§ **Your goal**
This exercise asks for every record to be output again exactly.

§ **Data supplied**
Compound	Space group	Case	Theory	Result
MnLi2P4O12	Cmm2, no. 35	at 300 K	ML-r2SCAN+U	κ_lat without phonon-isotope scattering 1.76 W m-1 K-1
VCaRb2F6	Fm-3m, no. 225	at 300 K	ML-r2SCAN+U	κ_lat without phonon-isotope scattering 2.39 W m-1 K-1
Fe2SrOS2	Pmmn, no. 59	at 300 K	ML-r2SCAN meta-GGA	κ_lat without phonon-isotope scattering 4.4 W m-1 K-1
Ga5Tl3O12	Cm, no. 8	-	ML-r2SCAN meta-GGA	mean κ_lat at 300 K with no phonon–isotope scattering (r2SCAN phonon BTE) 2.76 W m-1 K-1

§ **Written solution**
Compound	Space group	Case	Theory	Result
MnLi2P4O12	Cmm2, no. 35	at 300 K	ML-r2SCAN+U	κ_lat without phonon-isotope scattering 1.76 W m-1 K-1
VCaRb2F6	Fm-3m, no. 225	at 300 K	ML-r2SCAN+U	κ_lat without phonon-isotope scattering 2.39 W m-1 K-1
Fe2SrOS2	Pmmn, no. 59	at 300 K	ML-r2SCAN meta-GGA	κ_lat without phonon-isotope scattering 4.4 W m-1 K-1
Ga5Tl3O12	Cm, no. 8	-	ML-r2SCAN meta-GGA	mean κ_lat at 300 K with no phonon–isotope scattering (r2SCAN phonon BTE) 2.76 W m-1 K-1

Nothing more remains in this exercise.